→ **Task requirements**
For each line below that holds the word "Young", make a copy.

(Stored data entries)
>>>>>
Computed values

Formula & Space group & Case & Theory & Remark & Result & lab value \\
\hline
Hg7Cd4 & P-6m2 & - & r2SCAN+rVV10 & - & calculated band gap 0.00 eV & - \\
HgAg$_{2}$GeTe$_{2}$S$_{2}$ & C2, No. 5 & B$_{\mathrm{Ge}}$ & the study of a defect (r2SCAN+rVV10, against HSE06's band edges) & - & defect's formation energy in mid-gap, under the growth that favours it 0.94 eV & - \\
NASICON-type AgZr$_{2}$P$_{3}$O$_{12}$ & - & - & r2SCAN+rVV10 & - & formation energy -2.77 eV per atom & - \\
rock-salt EuO & - & - & r2SCAN+rVV10 & - & largest atomic moment 6.63 μB; magnetisation 2.57 T; size of the spin polarisation at Fermi level 83 %; lead of parallel spins over the best other order 42 meV per magnetic atom & ordered moment = 6.9 μB (rock salt, for Eu), saturation magnetisation = 2.36 T (extrapolated to 0 K) \\
Ni$_{7}$Co$_{2}$(0001) & P-31m, No. 162 & - & BEEF-vdW, on RPBE's structures & - & adsorption energy of H by BEEF-vdW -0.26 eV; adsorption energy of S by BEEF-vdW -1.66 eV; adsorption energy of H less that of S by BEEF-vdW 1.40 eV & - \\
La2Cu2Ge3 & Cmcm & - & r2SCAN meta-GGA & - & calculated band gap 0.00 eV & - \\
IrTa$_{8}$ & I4/mmm, No. 139 & - & r2SCAN meta-GGA & - & bulk modulus 222 GPa & - \\
Pd4Au3Zn & I4/mmm & (114) surface & RPBE & - & adsorption energy of H by RPBE -0.28 eV & - \\
ZnSrO$_{2}$ & Pnma, No. 62 & - & r2SCAN meta-GGA & - & formation energy -2.33 eV per atom & - \\
Ba$_{3}$GeCl$_{2}$ & C2/m, No. 12 & - & r2SCAN+rVV10 & - & shear modulus 15 GPa; Young's modulus 37 GPa & - \\
Zn8Se7S & F-43m & Li on Zn's site & a hydrogen-like model (on r2SCAN's band mass) & a hydrogen-like estimate & defect's acceptor level, above the valence-band top 0.12 eV; defect's deepest level, from the nearer band edge 0.12 eV & - \\
GaSiO$_{3}$(001) & P2$_{1}$, No. 4 & - & band alignment in G0W0 (on r2SCAN's bands) & - & ionisation energy by G0W0 at the most stable face 5.04 eV; electron affinity by G0W0 at the most stable face 2.77 eV & - \\
Ti$_{3}$Si$_{2}$(211) & P4/mbm, No. 127 & - & BEEF-vdW, on RPBE's structures & - & adsorption energy of H by BEEF-vdW -1.14 eV & - \\
MoCrO$_{4}$ & Cmmm, No. 65 & - & r2SCAN meta-GGA & - & formation energy -2.25 eV per atom & - \\
HfFe$_{3}$O$_{8}$ & Immm, No. 71 & - & r2SCAN meta-GGA & - & bulk modulus 163 GPa & - \\
SmRhBi & Pnma & - & r2SCAN+rVV10 & - & shear modulus 35 GPa; Young's modulus 96 GPa & - \\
<<<<<
→ **Solution**
Ba$_{3}$GeCl$_{2}$ & C2/m, No. 12 & - & r2SCAN+rVV10 & - & shear modulus 15 GPa; Young's modulus 37 GPa & - \\
SmRhBi & Pnma & - & r2SCAN+rVV10 & - & shear modulus 35 GPa; Young's modulus 96 GPa & - \\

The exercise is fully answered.